● **PROBLEM DESCRIPTION**
Search the data for "splitting". Return each matching line.

Stored entries:
★ ★ ★ ★ ★ ★ ★

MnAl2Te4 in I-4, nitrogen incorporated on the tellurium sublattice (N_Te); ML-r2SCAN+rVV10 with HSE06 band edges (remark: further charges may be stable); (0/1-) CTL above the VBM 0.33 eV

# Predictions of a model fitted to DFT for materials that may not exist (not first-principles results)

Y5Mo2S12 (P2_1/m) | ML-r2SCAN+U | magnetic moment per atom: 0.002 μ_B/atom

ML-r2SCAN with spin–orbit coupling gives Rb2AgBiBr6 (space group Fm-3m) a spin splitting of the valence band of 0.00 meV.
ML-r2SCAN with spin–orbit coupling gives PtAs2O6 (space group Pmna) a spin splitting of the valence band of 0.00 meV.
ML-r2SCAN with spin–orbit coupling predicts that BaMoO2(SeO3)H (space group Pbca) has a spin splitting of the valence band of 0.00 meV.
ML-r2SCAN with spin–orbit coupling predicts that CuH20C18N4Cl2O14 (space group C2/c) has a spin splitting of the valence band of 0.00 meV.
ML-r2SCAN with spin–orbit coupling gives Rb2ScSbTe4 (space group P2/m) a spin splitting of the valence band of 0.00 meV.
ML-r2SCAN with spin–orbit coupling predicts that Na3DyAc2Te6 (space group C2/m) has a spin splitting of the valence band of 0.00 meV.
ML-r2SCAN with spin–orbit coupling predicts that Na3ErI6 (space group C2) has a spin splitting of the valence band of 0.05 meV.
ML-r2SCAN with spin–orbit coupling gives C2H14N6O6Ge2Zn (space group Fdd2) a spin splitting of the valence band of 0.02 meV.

★ ★ ★ ★ ★ ★ ★

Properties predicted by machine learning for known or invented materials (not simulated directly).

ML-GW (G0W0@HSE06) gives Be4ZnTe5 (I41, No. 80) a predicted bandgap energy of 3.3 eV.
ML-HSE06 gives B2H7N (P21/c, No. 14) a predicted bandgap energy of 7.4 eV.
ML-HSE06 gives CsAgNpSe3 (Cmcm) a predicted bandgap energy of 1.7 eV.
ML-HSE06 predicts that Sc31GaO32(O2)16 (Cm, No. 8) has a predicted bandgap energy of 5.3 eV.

★ ★ ★ ★ ★ ★ ★

● **EXERCISE ANSWER**
ML-r2SCAN with spin–orbit coupling gives Rb2AgBiBr6 (space group Fm-3m) a spin splitting of the valence band of 0.00 meV.
ML-r2SCAN with spin–orbit coupling gives PtAs2O6 (space group Pmna) a spin splitting of the valence band of 0.00 meV.
ML-r2SCAN with spin–orbit coupling predicts that BaMoO2(SeO3)H (space group Pbca) has a spin splitting of the valence band of 0.00 meV.
ML-r2SCAN with spin–orbit coupling predicts that CuH20C18N4Cl2O14 (space group C2/c) has a spin splitting of the valence band of 0.00 meV.
ML-r2SCAN with spin–orbit coupling gives Rb2ScSbTe4 (space group P2/m) a spin splitting of the valence band of 0.00 meV.
ML-r2SCAN with spin–orbit coupling predicts that Na3DyAc2Te6 (space group C2/m) has a spin splitting of the valence band of 0.00 meV.
ML-r2SCAN with spin–orbit coupling predicts that Na3ErI6 (space group C2) has a spin splitting of the valence band of 0.05 meV.
ML-r2SCAN with spin–orbit coupling gives C2H14N6O6Ge2Zn (space group Fdd2) a spin splitting of the valence band of 0.02 meV.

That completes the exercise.